● **What the task requires**
Copy all records verbatim.

● **Information given**
First-principles data

compound & space group & method & remark & enthalpy of mixing ΔH_mix from the P4/mmm end members BaPd2As2 and BaPd2Bi2 [meV/atom] \\
\hline
BaPd2BiAs & P4mm & SevenNet-0 (machine-learned potential) & doubtful: it relaxed to a cell whose proportions differ from the given one's by over 8% & -9.524 \\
When ScPt2Zn3 (space group P6/mmm) is calculated with PET-MAD-S 1.6 (machine-learned potential), the bulk modulus is 133 GPa.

1. single Sr atom on freestanding pristine monolayer 1T-SnS2, relaxed adsorption geometry: r²SCAN+rVV10 Sr Bader charge 1.55 e, Hirshfeld-partitioned spin magnetization on Sr 0.00 Bohr magnetons, net magnetic moment (spin) 0 Bohr magnetons, shortest Sr-S distance 2.80 Å, shortest Sr-Sn distance 3.22 Å
2. one excess Sr atom in hydrogenated a-SiCN at 39 at.% H, charge state 0, averaged over cells: r2SCAN meta-GGA (remark: the glass is a bond-switching model) Sr Bader charge, initial configuration of migration 1.58 e, net spin moment at the initial site of the migration path 0 Bohr magnetons, Sr nearest-neighbor distance before migration 2.45 Å, lattice strain energy of the amorphous network before the migration jump 4.66 eV
3. one Sr atom on free-standing monolayer h-BN with a single B vacancy whose 3 rim atoms are replaced by O, where it lands: r²SCAN+rVV10 Sr Bader charge 0.34 e, Hirshfeld-partitioned spin magnetization on Sr 0.00 Bohr magnetons, net magnetic moment (spin) 0 Bohr magnetons, shortest Sr-O distance 2.70 Å
4. an extra Sr atom in amorphous SiO2, charge +2, mean over cells: r2SCAN meta-GGA (remark: a learned potential made the glass) Sr Bader charge, initial configuration of migration 1.75 e, net spin moment at the initial site of the migration path 0 Bohr magnetons, Sr nearest-neighbor distance before migration 2.59 Å, lattice strain energy of the amorphous network before the migration jump 1.27 eV
5. tetragonal SrTiO3 in I4/mcm, vacancy of Ti, charge -4, atom: Sr with 12 O at 2.57 to 2.98 Å, 3.2 Å from the defect: r2SCAN meta-GGA net Bader charge on Sr in the ground state 1.62 e, Bader charge difference Δq of Sr (defective minus pristine crystal) -0.01 e
6. Sr interstitial in a-InGaZnO4, net charge +2, mean of per-cell minimum-energy sites: r2SCAN meta-GGA (remark: a learned potential made the glass) Sr Bader charge 1.63 e, net magnetic moment (spin) 0 Bohr magnetons
7. isolated Sr atom on substrate-free 1H-MoS2 single layer with a same-side S vacancy pair on nearest-neighbour sites of the upper face, relaxed adsorption configuration, approached from below: r²SCAN+rVV10 Sr Bader charge 1.56 e, Hirshfeld-partitioned spin magnetization on Sr 0.00 Bohr magnetons, net magnetic moment (spin) 0 Bohr magnetons, shortest Sr-S distance 2.72 Å
8. Sr adatom on a free-standing 1H-WS2 monolayer containing a single top-layer S vacancy, relaxed adsorption configuration, approached from below: r²SCAN+rVV10 Sr Bader charge 1.57 e, Hirshfeld-partitioned spin magnetization on Sr 0.00 Bohr magnetons, net magnetic moment (spin) 0 Bohr magnetons, shortest Sr-S distance 2.72 Å
9. Sr adatom on a free-standing 1H-TaS2 monolayer containing a single top-layer S vacancy, relaxed adsorption configuration, approached from below: rev-vdW-DF2 Sr Bader charge 1.54 e, Hirshfeld-partitioned spin magnetization on Sr 0.00 Bohr magnetons, net magnetic moment (spin) 0 Bohr magnetons, shortest Sr-S distance 2.83 Å, shortest Sr-Ta distance 3.59 Å
10. one Sr atom on free-standing graphene with a divacancy, where it lands: r²SCAN+rVV10 Sr Bader charge 1.53 e, Hirshfeld-partitioned spin magnetization on Sr 0.00 Bohr magnetons, net magnetic moment (spin) 0 Bohr magnetons, shortest Sr-C distance 2.62 Å
11. single Sr atom on freestanding pristine monolayer 1H-MoTe2, relaxed adsorption geometry: r²SCAN+rVV10 Sr Bader charge 1.15 e, Hirshfeld-partitioned spin magnetization on Sr 0.48 Bohr magnetons, net magnetic moment (spin) 2 Bohr magnetons, shortest Sr-Te distance 3.18 Å
12. interstitial Sr atom in amorphous hydrogenated silicon nitride, a-SiN:H, containing 20 at.% H, net charge +2, mean of per-cell minimum-energy sites: r2SCAN meta-GGA (remark: the glass is a bond-switching model; the guest binds to a flaw of the glass in some cells) Sr Bader charge 1.62 e, net magnetic moment (spin) 0 Bohr magnetons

● **Result below**
First-principles data

compound & space group & method & remark & enthalpy of mixing ΔH_mix from the P4/mmm end members BaPd2As2 and BaPd2Bi2 [meV/atom] \\
\hline
BaPd2BiAs & P4mm & SevenNet-0 (machine-learned potential) & doubtful: it relaxed to a cell whose proportions differ from the given one's by over 8% & -9.524 \\
When ScPt2Zn3 (space group P6/mmm) is calculated with PET-MAD-S 1.6 (machine-learned potential), the bulk modulus is 133 GPa.

1. single Sr atom on freestanding pristine monolayer 1T-SnS2, relaxed adsorption geometry: r²SCAN+rVV10 Sr Bader charge 1.55 e, Hirshfeld-partitioned spin magnetization on Sr 0.00 Bohr magnetons, net magnetic moment (spin) 0 Bohr magnetons, shortest Sr-S distance 2.80 Å, shortest Sr-Sn distance 3.22 Å
2. one excess Sr atom in hydrogenated a-SiCN at 39 at.% H, charge state 0, averaged over cells: r2SCAN meta-GGA (remark: the glass is a bond-switching model) Sr Bader charge, initial configuration of migration 1.58 e, net spin moment at the initial site of the migration path 0 Bohr magnetons, Sr nearest-neighbor distance before migration 2.45 Å, lattice strain energy of the amorphous network before the migration jump 4.66 eV
3. one Sr atom on free-standing monolayer h-BN with a single B vacancy whose 3 rim atoms are replaced by O, where it lands: r²SCAN+rVV10 Sr Bader charge 0.34 e, Hirshfeld-partitioned spin magnetization on Sr 0.00 Bohr magnetons, net magnetic moment (spin) 0 Bohr magnetons, shortest Sr-O distance 2.70 Å
4. an extra Sr atom in amorphous SiO2, charge +2, mean over cells: r2SCAN meta-GGA (remark: a learned potential made the glass) Sr Bader charge, initial configuration of migration 1.75 e, net spin moment at the initial site of the migration path 0 Bohr magnetons, Sr nearest-neighbor distance before migration 2.59 Å, lattice strain energy of the amorphous network before the migration jump 1.27 eV
5. tetragonal SrTiO3 in I4/mcm, vacancy of Ti, charge -4, atom: Sr with 12 O at 2.57 to 2.98 Å, 3.2 Å from the defect: r2SCAN meta-GGA net Bader charge on Sr in the ground state 1.62 e, Bader charge difference Δq of Sr (defective minus pristine crystal) -0.01 e
6. Sr interstitial in a-InGaZnO4, net charge +2, mean of per-cell minimum-energy sites: r2SCAN meta-GGA (remark: a learned potential made the glass) Sr Bader charge 1.63 e, net magnetic moment (spin) 0 Bohr magnetons
7. isolated Sr atom on substrate-free 1H-MoS2 single layer with a same-side S vacancy pair on nearest-neighbour sites of the upper face, relaxed adsorption configuration, approached from below: r²SCAN+rVV10 Sr Bader charge 1.56 e, Hirshfeld-partitioned spin magnetization on Sr 0.00 Bohr magnetons, net magnetic moment (spin) 0 Bohr magnetons, shortest Sr-S distance 2.72 Å
8. Sr adatom on a free-standing 1H-WS2 monolayer containing a single top-layer S vacancy, relaxed adsorption configuration, approached from below: r²SCAN+rVV10 Sr Bader charge 1.57 e, Hirshfeld-partitioned spin magnetization on Sr 0.00 Bohr magnetons, net magnetic moment (spin) 0 Bohr magnetons, shortest Sr-S distance 2.72 Å
9. Sr adatom on a free-standing 1H-TaS2 monolayer containing a single top-layer S vacancy, relaxed adsorption configuration, approached from below: rev-vdW-DF2 Sr Bader charge 1.54 e, Hirshfeld-partitioned spin magnetization on Sr 0.00 Bohr magnetons, net magnetic moment (spin) 0 Bohr magnetons, shortest Sr-S distance 2.83 Å, shortest Sr-Ta distance 3.59 Å
10. one Sr atom on free-standing graphene with a divacancy, where it lands: r²SCAN+rVV10 Sr Bader charge 1.53 e, Hirshfeld-partitioned spin magnetization on Sr 0.00 Bohr magnetons, net magnetic moment (spin) 0 Bohr magnetons, shortest Sr-C distance 2.62 Å
11. single Sr atom on freestanding pristine monolayer 1H-MoTe2, relaxed adsorption geometry: r²SCAN+rVV10 Sr Bader charge 1.15 e, Hirshfeld-partitioned spin magnetization on Sr 0.48 Bohr magnetons, net magnetic moment (spin) 2 Bohr magnetons, shortest Sr-Te distance 3.18 Å
12. interstitial Sr atom in amorphous hydrogenated silicon nitride, a-SiN:H, containing 20 at.% H, net charge +2, mean of per-cell minimum-energy sites: r2SCAN meta-GGA (remark: the glass is a bond-switching model; the guest binds to a flaw of the glass in some cells) Sr Bader charge 1.62 e, net magnetic moment (spin) 0 Bohr magnetons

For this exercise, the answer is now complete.